Output all entries precisely.

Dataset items

- Opening Delimiter -

Estimates for ideal, clean interfaces

{"compound": "NiGe(011)/Sc(0001) interface", "method": "ML-estimated r2SCAN+rVV10", "remark": "this method has passed no lab check, and failed one on pairs that react", "work of separation (WoS) [J m-2]": 3.73}
{"compound": "Cmc21 WP2(021) on Fm-3m TiN(100)", "method": "ML-estimated r2SCAN+rVV10", "work of interfacial separation [J m-2]": 1.68}
{"compound": "cubic NdSe(100) on trigonal BaMg2Sb2(0001)", "method": "ML-estimated r2SCAN+rVV10", "remark": "this method failed a lab check: work of separation", "work of interfacial separation [J m-2]": 0.84}
{"compound": "hexagonal Zr5Ge3(10-10) on cubic Li2Te(110)", "method": "ML-estimated r2SCAN+rVV10", "remark": "this method failed a lab check: work of separation", "work of interfacial separation [J m-2]": 1.43}
{"compound": "Fm-3m HgPo(100) on R-3m NaLuS2(10-14)", "method": "ML-estimated r2SCAN+rVV10", "remark": "this method failed a lab check: work of separation", "work of interfacial separation [J m-2]": 0.51}
{"compound": "cubic TiRu(110) on orthorhombic TcP3(100)", "method": "ML-estimated r2SCAN+rVV10", "remark": "this method failed a lab check: work of separation", "work of interfacial separation [J m-2]": 3.53}
{"compound": "Im-3m Nb(110) on Pm-3m SrHg(110)", "method": "ML-estimated r2SCAN+rVV10", "work of interfacial separation [J m-2]": 2.01}
{"compound": "Pnma Bi2S3(100) on F-43m YPtSb(110)", "method": "ML-estimated r2SCAN+rVV10", "work of interfacial separation [J m-2]": 0.98}
{"compound": "bcc V(110) on orthorhombic Ca2SiO4(100)", "method": "ML-estimated r2SCAN+rVV10", "remark": "this method failed a lab check: work of separation", "work of interfacial separation [J m-2]": 1.13}
{"compound": "R-3m LaSb5O12(10-14) on I-42d CuBSe2(110)", "method": "ML-estimated r2SCAN+rVV10", "work of interfacial separation [J m-2]": 0.86}
{"compound": "tetragonal Pb2ZrTiO6(110) [perovskite (100)] on rhombohedral CuInO2(01-12)", "method": "ML-estimated r2SCAN+rVV10", "work of interfacial separation [J m-2]": 1.11}
{"compound": "cubic CuI(110) on tetragonal CdSnAs2(110)", "method": "ML-estimated r2SCAN+rVV10", "work of interfacial separation [J m-2]": 0.81}
{"compound": "hexagonal PtSn(10-10) on hexagonal YGa2(11-20)", "method": "ML-estimated r2SCAN+rVV10", "work of interfacial separation [J m-2]": 1.71}
{"compound": "cubic PrB6(111) on rhombohedral Ni3C(01-12)", "method": "ML-estimated r2SCAN+rVV10", "work of interfacial separation [J m-2]": 3.16}
{"compound": "BeAl2O4(100)/CuAu(101) interface", "method": "ML-estimated r2SCAN+rVV10", "remark": "this method failed a lab check: a work of adhesion's change between two substrates", "work of separation (WoS) [J m-2]": 1.34}
{"compound": "Pm-3m FeCo(110) on Pm-3m BaNbO3(100)", "method": "ML-estimated r2SCAN+rVV10", "work of interfacial separation [J m-2]": 2.71}
{"compound": "hexagonal NbN(10-10) on cubic ZnS(110)", "method": "ML-estimated r2SCAN+rVV10", "remark": "this method failed a lab check: work of separation", "work of interfacial separation [J m-2]": 0.35}
{"compound": "α-Ti2Se(110) on cubic Co2MnSi(110)", "method": "ML-estimated r2SCAN+rVV10", "work of interfacial separation [J m-2]": 3.35}
{"compound": "fcc Rh(110) on tetragonal BaMoO4(001)", "method": "ML-estimated r2SCAN+rVV10", "remark": "this method failed a lab check: work of separation", "work of interfacial separation [J m-2]": 1.17}
{"compound": "cubic Ti2C(100) on cubic KCl(100)", "method": "ML-estimated r2SCAN+rVV10", "remark": "this method failed a lab check: work of separation", "work of interfacial separation [J m-2]": 0.47}
{"compound": "orthorhombic ZrGe2(010) on cubic ZrB12(111)", "method": "ML-estimated r2SCAN+rVV10", "work of interfacial separation [J m-2]": 4.14}
{"compound": "L10 NbIr(101) on hexagonal MoN(10-10)", "method": "ML-estimated r2SCAN+rVV10", "work of interfacial separation [J m-2]": 4.03}
{"compound": "orthorhombic CaAg(010) on D03 LaMg3(111)", "method": "ML-estimated r2SCAN+rVV10", "work of interfacial separation [J m-2]": 1.38}
{"compound": "cubic ScAl3(110) on orthorhombic SiSe2(110)", "method": "ML-estimated r2SCAN+rVV10", "remark": "this method failed a lab check: work of separation", "work of interfacial separation [J m-2]": 0.67}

- Closing Delimiter -

> _Task result_:
Estimates for ideal, clean interfaces

{"compound": "NiGe(011)/Sc(0001) interface", "method": "ML-estimated r2SCAN+rVV10", "remark": "this method has passed no lab check, and failed one on pairs that react", "work of separation (WoS) [J m-2]": 3.73}
{"compound": "Cmc21 WP2(021) on Fm-3m TiN(100)", "method": "ML-estimated r2SCAN+rVV10", "work of interfacial separation [J m-2]": 1.68}
{"compound": "cubic NdSe(100) on trigonal BaMg2Sb2(0001)", "method": "ML-estimated r2SCAN+rVV10", "remark": "this method failed a lab check: work of separation", "work of interfacial separation [J m-2]": 0.84}
{"compound": "hexagonal Zr5Ge3(10-10) on cubic Li2Te(110)", "method": "ML-estimated r2SCAN+rVV10", "remark": "this method failed a lab check: work of separation", "work of interfacial separation [J m-2]": 1.43}
{"compound": "Fm-3m HgPo(100) on R-3m NaLuS2(10-14)", "method": "ML-estimated r2SCAN+rVV10", "remark": "this method failed a lab check: work of separation", "work of interfacial separation [J m-2]": 0.51}
{"compound": "cubic TiRu(110) on orthorhombic TcP3(100)", "method": "ML-estimated r2SCAN+rVV10", "remark": "this method failed a lab check: work of separation", "work of interfacial separation [J m-2]": 3.53}
{"compound": "Im-3m Nb(110) on Pm-3m SrHg(110)", "method": "ML-estimated r2SCAN+rVV10", "work of interfacial separation [J m-2]": 2.01}
{"compound": "Pnma Bi2S3(100) on F-43m YPtSb(110)", "method": "ML-estimated r2SCAN+rVV10", "work of interfacial separation [J m-2]": 0.98}
{"compound": "bcc V(110) on orthorhombic Ca2SiO4(100)", "method": "ML-estimated r2SCAN+rVV10", "remark": "this method failed a lab check: work of separation", "work of interfacial separation [J m-2]": 1.13}
{"compound": "R-3m LaSb5O12(10-14) on I-42d CuBSe2(110)", "method": "ML-estimated r2SCAN+rVV10", "work of interfacial separation [J m-2]": 0.86}
{"compound": "tetragonal Pb2ZrTiO6(110) [perovskite (100)] on rhombohedral CuInO2(01-12)", "method": "ML-estimated r2SCAN+rVV10", "work of interfacial separation [J m-2]": 1.11}
{"compound": "cubic CuI(110) on tetragonal CdSnAs2(110)", "method": "ML-estimated r2SCAN+rVV10", "work of interfacial separation [J m-2]": 0.81}
{"compound": "hexagonal PtSn(10-10) on hexagonal YGa2(11-20)", "method": "ML-estimated r2SCAN+rVV10", "work of interfacial separation [J m-2]": 1.71}
{"compound": "cubic PrB6(111) on rhombohedral Ni3C(01-12)", "method": "ML-estimated r2SCAN+rVV10", "work of interfacial separation [J m-2]": 3.16}
{"compound": "BeAl2O4(100)/CuAu(101) interface", "method": "ML-estimated r2SCAN+rVV10", "remark": "this method failed a lab check: a work of adhesion's change between two substrates", "work of separation (WoS) [J m-2]": 1.34}
{"compound": "Pm-3m FeCo(110) on Pm-3m BaNbO3(100)", "method": "ML-estimated r2SCAN+rVV10", "work of interfacial separation [J m-2]": 2.71}
{"compound": "hexagonal NbN(10-10) on cubic ZnS(110)", "method": "ML-estimated r2SCAN+rVV10", "remark": "this method failed a lab check: work of separation", "work of interfacial separation [J m-2]": 0.35}
{"compound": "α-Ti2Se(110) on cubic Co2MnSi(110)", "method": "ML-estimated r2SCAN+rVV10", "work of interfacial separation [J m-2]": 3.35}
{"compound": "fcc Rh(110) on tetragonal BaMoO4(001)", "method": "ML-estimated r2SCAN+rVV10", "remark": "this method failed a lab check: work of separation", "work of interfacial separation [J m-2]": 1.17}
{"compound": "cubic Ti2C(100) on cubic KCl(100)", "method": "ML-estimated r2SCAN+rVV10", "remark": "this method failed a lab check: work of separation", "work of interfacial separation [J m-2]": 0.47}
{"compound": "orthorhombic ZrGe2(010) on cubic ZrB12(111)", "method": "ML-estimated r2SCAN+rVV10", "work of interfacial separation [J m-2]": 4.14}
{"compound": "L10 NbIr(101) on hexagonal MoN(10-10)", "method": "ML-estimated r2SCAN+rVV10", "work of interfacial separation [J m-2]": 4.03}
{"compound": "orthorhombic CaAg(010) on D03 LaMg3(111)", "method": "ML-estimated r2SCAN+rVV10", "work of interfacial separation [J m-2]": 1.38}
{"compound": "cubic ScAl3(110) on orthorhombic SiSe2(110)", "method": "ML-estimated r2SCAN+rVV10", "remark": "this method failed a lab check: work of separation", "work of interfacial separation [J m-2]": 0.67}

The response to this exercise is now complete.